Problem requirements » Set down exactly the lines in the records below that run from the line with "With ML-HSE06 hybrid" to the line with "Calculations on KGaBiSbS6", inclusive, and nothing more.

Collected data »
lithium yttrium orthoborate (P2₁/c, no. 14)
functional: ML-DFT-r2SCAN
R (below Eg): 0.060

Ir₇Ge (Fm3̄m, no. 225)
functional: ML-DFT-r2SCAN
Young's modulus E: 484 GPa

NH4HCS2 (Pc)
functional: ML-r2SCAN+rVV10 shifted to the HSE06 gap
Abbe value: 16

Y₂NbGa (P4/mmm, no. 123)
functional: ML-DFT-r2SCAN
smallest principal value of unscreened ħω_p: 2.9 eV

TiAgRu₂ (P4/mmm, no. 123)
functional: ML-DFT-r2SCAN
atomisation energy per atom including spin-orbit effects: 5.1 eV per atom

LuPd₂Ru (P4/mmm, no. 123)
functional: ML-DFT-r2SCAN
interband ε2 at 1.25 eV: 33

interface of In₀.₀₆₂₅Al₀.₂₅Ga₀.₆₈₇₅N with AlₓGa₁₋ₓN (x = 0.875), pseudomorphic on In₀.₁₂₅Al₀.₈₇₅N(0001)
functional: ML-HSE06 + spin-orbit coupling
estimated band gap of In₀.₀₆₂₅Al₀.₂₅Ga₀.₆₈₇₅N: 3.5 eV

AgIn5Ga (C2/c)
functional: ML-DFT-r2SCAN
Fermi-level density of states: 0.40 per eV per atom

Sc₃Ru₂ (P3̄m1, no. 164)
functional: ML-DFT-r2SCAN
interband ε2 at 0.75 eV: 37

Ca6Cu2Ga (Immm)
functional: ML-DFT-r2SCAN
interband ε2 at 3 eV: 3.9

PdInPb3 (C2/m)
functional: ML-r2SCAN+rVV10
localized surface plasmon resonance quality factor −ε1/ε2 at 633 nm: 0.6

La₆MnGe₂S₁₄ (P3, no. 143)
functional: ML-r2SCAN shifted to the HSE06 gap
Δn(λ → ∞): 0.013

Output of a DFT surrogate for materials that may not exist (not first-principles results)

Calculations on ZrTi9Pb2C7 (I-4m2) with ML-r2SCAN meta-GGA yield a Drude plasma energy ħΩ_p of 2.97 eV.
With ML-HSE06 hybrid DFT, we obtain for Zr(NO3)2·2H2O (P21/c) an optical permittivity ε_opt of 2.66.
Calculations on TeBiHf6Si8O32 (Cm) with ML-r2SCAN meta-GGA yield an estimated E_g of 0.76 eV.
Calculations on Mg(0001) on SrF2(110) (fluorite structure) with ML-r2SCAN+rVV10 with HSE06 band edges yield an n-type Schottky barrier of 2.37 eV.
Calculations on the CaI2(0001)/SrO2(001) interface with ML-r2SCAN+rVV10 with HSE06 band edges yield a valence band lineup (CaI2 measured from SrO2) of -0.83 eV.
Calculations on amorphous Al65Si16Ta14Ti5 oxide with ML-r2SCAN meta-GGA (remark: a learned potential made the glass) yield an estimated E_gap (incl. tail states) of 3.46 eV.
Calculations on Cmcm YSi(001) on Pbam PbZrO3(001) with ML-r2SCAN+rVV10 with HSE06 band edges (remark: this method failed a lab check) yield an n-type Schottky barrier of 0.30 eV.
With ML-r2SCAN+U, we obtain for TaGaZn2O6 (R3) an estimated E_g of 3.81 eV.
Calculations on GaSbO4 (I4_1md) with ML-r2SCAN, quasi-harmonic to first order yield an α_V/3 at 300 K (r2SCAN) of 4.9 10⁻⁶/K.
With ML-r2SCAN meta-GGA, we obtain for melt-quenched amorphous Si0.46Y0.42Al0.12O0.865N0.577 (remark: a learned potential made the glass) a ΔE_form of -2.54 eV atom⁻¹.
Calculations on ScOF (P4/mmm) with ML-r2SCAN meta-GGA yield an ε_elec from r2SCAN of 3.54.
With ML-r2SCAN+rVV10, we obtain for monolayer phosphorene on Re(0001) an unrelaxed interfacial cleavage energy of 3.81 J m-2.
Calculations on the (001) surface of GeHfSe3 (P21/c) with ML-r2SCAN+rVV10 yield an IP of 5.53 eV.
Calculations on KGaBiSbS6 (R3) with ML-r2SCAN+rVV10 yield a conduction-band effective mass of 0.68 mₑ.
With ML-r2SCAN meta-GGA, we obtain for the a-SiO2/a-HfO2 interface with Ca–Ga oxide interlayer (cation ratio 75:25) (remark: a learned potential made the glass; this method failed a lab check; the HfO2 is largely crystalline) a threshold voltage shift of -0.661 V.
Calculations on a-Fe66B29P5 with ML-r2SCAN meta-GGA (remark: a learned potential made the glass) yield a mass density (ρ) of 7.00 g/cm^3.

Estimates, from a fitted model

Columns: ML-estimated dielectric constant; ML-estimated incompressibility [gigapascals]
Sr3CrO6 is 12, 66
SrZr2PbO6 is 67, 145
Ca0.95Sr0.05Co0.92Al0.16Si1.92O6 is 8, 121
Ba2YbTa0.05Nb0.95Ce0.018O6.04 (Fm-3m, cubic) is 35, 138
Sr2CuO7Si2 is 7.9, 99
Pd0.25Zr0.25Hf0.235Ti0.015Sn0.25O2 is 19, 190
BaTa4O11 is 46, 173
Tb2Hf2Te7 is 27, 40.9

Solution »
With ML-HSE06 hybrid DFT, we obtain for Zr(NO3)2·2H2O (P21/c) an optical permittivity ε_opt of 2.66.
Calculations on TeBiHf6Si8O32 (Cm) with ML-r2SCAN meta-GGA yield an estimated E_g of 0.76 eV.
Calculations on Mg(0001) on SrF2(110) (fluorite structure) with ML-r2SCAN+rVV10 with HSE06 band edges yield an n-type Schottky barrier of 2.37 eV.
Calculations on the CaI2(0001)/SrO2(001) interface with ML-r2SCAN+rVV10 with HSE06 band edges yield a valence band lineup (CaI2 measured from SrO2) of -0.83 eV.
Calculations on amorphous Al65Si16Ta14Ti5 oxide with ML-r2SCAN meta-GGA (remark: a learned potential made the glass) yield an estimated E_gap (incl. tail states) of 3.46 eV.
Calculations on Cmcm YSi(001) on Pbam PbZrO3(001) with ML-r2SCAN+rVV10 with HSE06 band edges (remark: this method failed a lab check) yield an n-type Schottky barrier of 0.30 eV.
With ML-r2SCAN+U, we obtain for TaGaZn2O6 (R3) an estimated E_g of 3.81 eV.
Calculations on GaSbO4 (I4_1md) with ML-r2SCAN, quasi-harmonic to first order yield an α_V/3 at 300 K (r2SCAN) of 4.9 10⁻⁶/K.
With ML-r2SCAN meta-GGA, we obtain for melt-quenched amorphous Si0.46Y0.42Al0.12O0.865N0.577 (remark: a learned potential made the glass) a ΔE_form of -2.54 eV atom⁻¹.
Calculations on ScOF (P4/mmm) with ML-r2SCAN meta-GGA yield an ε_elec from r2SCAN of 3.54.
With ML-r2SCAN+rVV10, we obtain for monolayer phosphorene on Re(0001) an unrelaxed interfacial cleavage energy of 3.81 J m-2.
Calculations on the (001) surface of GeHfSe3 (P21/c) with ML-r2SCAN+rVV10 yield an IP of 5.53 eV.
Calculations on KGaBiSbS6 (R3) with ML-r2SCAN+rVV10 yield a conduction-band effective mass of 0.68 mₑ.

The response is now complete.